Prompt:
Every line below must be reproduced exactly. Copy them all.

Recorded information:
——

Calculated properties

At the LDA level, CdGePAs (R3m) shows a density of states within about 0.2 eV of the Fermi energy of 0.353 states/eV per atom.
According to LDA, Nb2W2Mo (I4/mmm) (+3% biaxial strain in the (001) plane) has a density of states within about 0.2 eV of the Fermi energy of 0.565 states/eV per atom, a strain energy of 42.55 meV per atom and an average in-plane stress (tensile positive) of 13.72 GPa.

——

Response to this task:
Calculated properties

At the LDA level, CdGePAs (R3m) shows a density of states within about 0.2 eV of the Fermi energy of 0.353 states/eV per atom.
According to LDA, Nb2W2Mo (I4/mmm) (+3% biaxial strain in the (001) plane) has a density of states within about 0.2 eV of the Fermi energy of 0.565 states/eV per atom, a strain energy of 42.55 meV per atom and an average in-plane stress (tensile positive) of 13.72 GPa.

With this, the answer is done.